■ **Task brief**
The response should be the lines of the data, starting at the first and ending at the one that contains "P -2.073 3.616 27.211", copied without change.

■ **Input data**
Relaxed structures: P63/mmc Mg(0001) on F-43m InP(111)B

7 cells of Mg(0001) on 4 of InP(111)B, with [41-50] along [10-1]; the film is strained by +0.1% and +0.1% in the plane and +0.1% along its normal. The learned potential PET-MAD placed the film on the substrate, for up to three pairs of terminations. DFT then relaxed up to 6 Å on each side of the interface, with the rest of the substrate held and the rest of the film rigid, and the same atoms of each slab alone.

The interface (In28Mg35P28), relaxed in r2SCAN+rVV10:
91
Lattice="8.3241 0 0 -4.162 7.2089 0 0 0 50.4" pbc="T T F"
P -2.079 6.01 7.573
In -2.077 3.839 9.141
In -3.952 7.098 9.147
In -0.203 7.091 9.148
P 6.247 1.202 9.73
In 2.088 3.614 10.032
P 2.087 1.191 10.322
P -0.014 4.817 10.321
P 4.189 4.822 10.322
In 6.242 1.203 12.51
In 2.081 1.203 12.847
In 0.002 4.806 12.847
In 4.161 4.806 12.848
P 0 2.403 13.607
P 4.162 2.403 13.607
P -2.081 6.007 13.607
P 2.081 6.007 13.607
In 0 2.403 16.156
In 4.162 2.403 16.156
In -2.081 6.007 16.156
In 2.081 6.007 16.156
P 0 0 17.005
P 4.162 0 17.005
P -2.081 3.604 17.005
P 2.081 3.604 17.005
In 0 0 19.554
In 4.162 0 19.554
In -2.081 3.604 19.554
In 2.081 3.604 19.554
P 2.081 1.202 20.404
P 6.243 1.202 20.404
P 0 4.806 20.404
P 4.162 4.806 20.404
In 2.081 1.202 22.952
In 6.243 1.202 22.952
In 0 4.806 22.952
In 4.162 4.806 22.952
P 0 2.403 23.802
P 4.162 2.403 23.802
P -2.081 6.007 23.802
P 2.081 6.007 23.802
In -0.012 2.418 26.339
In -2.044 5.995 26.33
In 2.029 5.983 26.339
In 4.148 2.398 26.405
P 4.154 7.181 27.094
P -2.073 3.616 27.211
P 2.049 3.601 27.239
P -0.009 7.196 27.278
In 4.074 7.108 29.601
In -1.662 3.943 29.731
In 1.655 3.83 29.784
In -0.119 6.855 29.86
P 6.219 1.318 30.455
P 1.936 1.216 30.61
P 4.144 4.677 30.602
Mg 0.254 4.827 32.201
Mg -0.238 1.756 32.301
Mg 2.713 2.814 32.494
Mg 5.645 3.742 32.542
Mg 5.077 0.653 32.646
Mg -2.024 6.784 32.555
Mg 3.233 5.831 32.673
Mg -0.841 3.413 34.974
Mg 6.904 0.36 35.104
Mg 1.518 1.345 35.092
Mg 4.462 2.399 35.062
Mg 2.072 4.431 35.065
Mg 5.092 5.484 35.128
Mg -0.269 6.482 35.076
Mg 5.112 0.691 37.625
Mg -0.239 1.72 37.625
Mg 2.734 2.75 37.625
Mg 5.707 3.78 37.625
Mg 0.356 4.81 37.625
Mg 3.329 5.84 37.625
Mg -2.023 6.87 37.625
Mg 6.898 0.346 40.221
Mg 1.547 1.376 40.221
Mg 4.52 2.406 40.221
Mg -0.831 3.436 40.221
Mg 2.142 4.465 40.221
Mg 5.114 5.495 40.221
Mg -0.237 6.525 40.221
Mg 5.113 0.69 42.836
Mg -0.238 1.72 42.836
Mg 2.735 2.75 42.836
Mg 5.707 3.78 42.836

■ **Task response**
Relaxed structures: P63/mmc Mg(0001) on F-43m InP(111)B

7 cells of Mg(0001) on 4 of InP(111)B, with [41-50] along [10-1]; the film is strained by +0.1% and +0.1% in the plane and +0.1% along its normal. The learned potential PET-MAD placed the film on the substrate, for up to three pairs of terminations. DFT then relaxed up to 6 Å on each side of the interface, with the rest of the substrate held and the rest of the film rigid, and the same atoms of each slab alone.

The interface (In28Mg35P28), relaxed in r2SCAN+rVV10:
91
Lattice="8.3241 0 0 -4.162 7.2089 0 0 0 50.4" pbc="T T F"
P -2.079 6.01 7.573
In -2.077 3.839 9.141
In -3.952 7.098 9.147
In -0.203 7.091 9.148
P 6.247 1.202 9.73
In 2.088 3.614 10.032
P 2.087 1.191 10.322
P -0.014 4.817 10.321
P 4.189 4.822 10.322
In 6.242 1.203 12.51
In 2.081 1.203 12.847
In 0.002 4.806 12.847
In 4.161 4.806 12.848
P 0 2.403 13.607
P 4.162 2.403 13.607
P -2.081 6.007 13.607
P 2.081 6.007 13.607
In 0 2.403 16.156
In 4.162 2.403 16.156
In -2.081 6.007 16.156
In 2.081 6.007 16.156
P 0 0 17.005
P 4.162 0 17.005
P -2.081 3.604 17.005
P 2.081 3.604 17.005
In 0 0 19.554
In 4.162 0 19.554
In -2.081 3.604 19.554
In 2.081 3.604 19.554
P 2.081 1.202 20.404
P 6.243 1.202 20.404
P 0 4.806 20.404
P 4.162 4.806 20.404
In 2.081 1.202 22.952
In 6.243 1.202 22.952
In 0 4.806 22.952
In 4.162 4.806 22.952
P 0 2.403 23.802
P 4.162 2.403 23.802
P -2.081 6.007 23.802
P 2.081 6.007 23.802
In -0.012 2.418 26.339
In -2.044 5.995 26.33
In 2.029 5.983 26.339
In 4.148 2.398 26.405
P 4.154 7.181 27.094
P -2.073 3.616 27.211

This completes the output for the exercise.